** ASSIGNMENT **
Each line of the records that holds "energy" should be shown in full.

[Saved entries]
+ + + +
## Y3Co7Ni2 [R-3m], (01-18) surface
ML-r2SCAN results
surface energy: 1.85 J m-2

## tetragonal Ga$_2$AsP (100) [zincblende (110)] with a rhombohedral ZrCl$_2$ (0001) overlayer, lattice match 4
ML-r²SCAN+rVV10 with HSE06 band edges results
valence band offset ΔE$_v$ (positive if lower in Ga$_2$AsP): 0.66 eV

## Ca3YAs3 [P213]
ML-r²SCAN+rVV10 results
shear modulus of elasticity: 35.2 GPa

## Sc$_6$Ni$_4$PdPt [C222, orthorhombic]
ML-r2SCAN results
heat of formation: -0.67 eV atom⁻¹

## Li$_3$TaS$_4$ [Pmna, orthorhombic]
ML-r²SCAN+rVV10 results
hole effective mass: 1.58 mₑ

## disodium dimolybdate [Pnma, orthorhombic]
ML-r2SCAN results
r2SCAN electronic dielectric constant: 3.38

## KNbTeO$_6$ [P-31c, trigonal]
ML-r2SCAN results
r2SCAN electronic dielectric constant: 3.37

## Y2MgSi8 [P4/mmm], neutral Y vacancy, Y-rich
ML-r2SCAN results
formation energy E$_f$: 2.55 eV

## ZrGe on a ZnO (000-1) substrate
ML-r2SCAN results
γ$_{int}$: -2.83 J m-2

## Hg$_2$Cd$_3$SeTe$_4$ [I-4m2, tetragonal], Te monovacancy, in the growth that favours it most
ML-r²SCAN+rVV10 with HSE06 band edges results
remark: further charges may be stable
formation energy with the Fermi level at midgap: 1.25 eV

## (01-12) BaAg$_2$Te$_2$ surface [P-3m1, trigonal], from the bulk band edges
ML-HSE06 results
VBM depth below vacuum: 4.75 eV

## hexagonal WS$_2$ (0001) contacted by cubic FeCo (110)
ML-r²SCAN+rVV10 with HSE06 band edges results
remark: this method failed a lab check
electron injection barrier: 0.69 eV

## cubic NiAl (110) on a cubic PbS (110) substrate
ML-r²SCAN+rVV10 results
remark: this method failed a lab check
interfacial work of separation: 1.09 J m-2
+ + + +
** SOLUTION **
surface energy: 1.85 J m-2
formation energy E$_f$: 2.55 eV
formation energy with the Fermi level at midgap: 1.25 eV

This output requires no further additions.